WHAT THIS TASK INVOLVES: Repeat each record below exactly as it is written.

BEGIN MATERIAL FOR THIS TASK

Calculated properties

Nb7InGa24 [P4/mmm] | r2SCAN | bulk modulus 121 GPa
10H-CSi [P3m1, #156] | r2SCAN | formation energy -0.29 eV/atom [experimental value: CSi (phase not stated): formation enthalpy -15 kcal/mol (298 K)]
Ga9Gd3Ni2(0 0 1) [Immm, #71] | r2SCAN | surface energy 1.26 J/m2
Cr2V3O12 [Pbcn], (001) surface | PET-MAD | adsorption energy of whole H2 by a learned potential, which relaxed the structures -0.05 eV
O32SnTi7V16 [I-42m, #121] | r²SCAN+U | formation energy -2.60 eV/atom
Li5Nb7S14 [C2/c, #15] | r2SCAN (remark: with most of the surface rearranged) | elongation of the equilibrium shape 1.05 | flatness of the equilibrium shape 2.343 | share of the equilibrium shape on its main form of face 42 % | mean surface energy of the equilibrium shape 0.86 J/m² | formation energy of a 5 nm particle -1.336 eV per atom | sphericity of the equilibrium shape 0.83
BaNi3Si2 [P63/mmc], (0001) surface, no spin | PBEsol | work function 1.85 eV
CLu2Mn2Si2 [C2/m, #12] | r2SCAN | formation energy -0.64 eV/atom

END MATERIAL FOR THIS TASK

EXERCISE ANSWER:
Calculated properties

Nb7InGa24 [P4/mmm] | r2SCAN | bulk modulus 121 GPa
10H-CSi [P3m1, #156] | r2SCAN | formation energy -0.29 eV/atom [experimental value: CSi (phase not stated): formation enthalpy -15 kcal/mol (298 K)]
Ga9Gd3Ni2(0 0 1) [Immm, #71] | r2SCAN | surface energy 1.26 J/m2
Cr2V3O12 [Pbcn], (001) surface | PET-MAD | adsorption energy of whole H2 by a learned potential, which relaxed the structures -0.05 eV
O32SnTi7V16 [I-42m, #121] | r²SCAN+U | formation energy -2.60 eV/atom
Li5Nb7S14 [C2/c, #15] | r2SCAN (remark: with most of the surface rearranged) | elongation of the equilibrium shape 1.05 | flatness of the equilibrium shape 2.343 | share of the equilibrium shape on its main form of face 42 % | mean surface energy of the equilibrium shape 0.86 J/m² | formation energy of a 5 nm particle -1.336 eV per atom | sphericity of the equilibrium shape 0.83
BaNi3Si2 [P63/mmc], (0001) surface, no spin | PBEsol | work function 1.85 eV
CLu2Mn2Si2 [C2/m, #12] | r2SCAN | formation energy -0.64 eV/atom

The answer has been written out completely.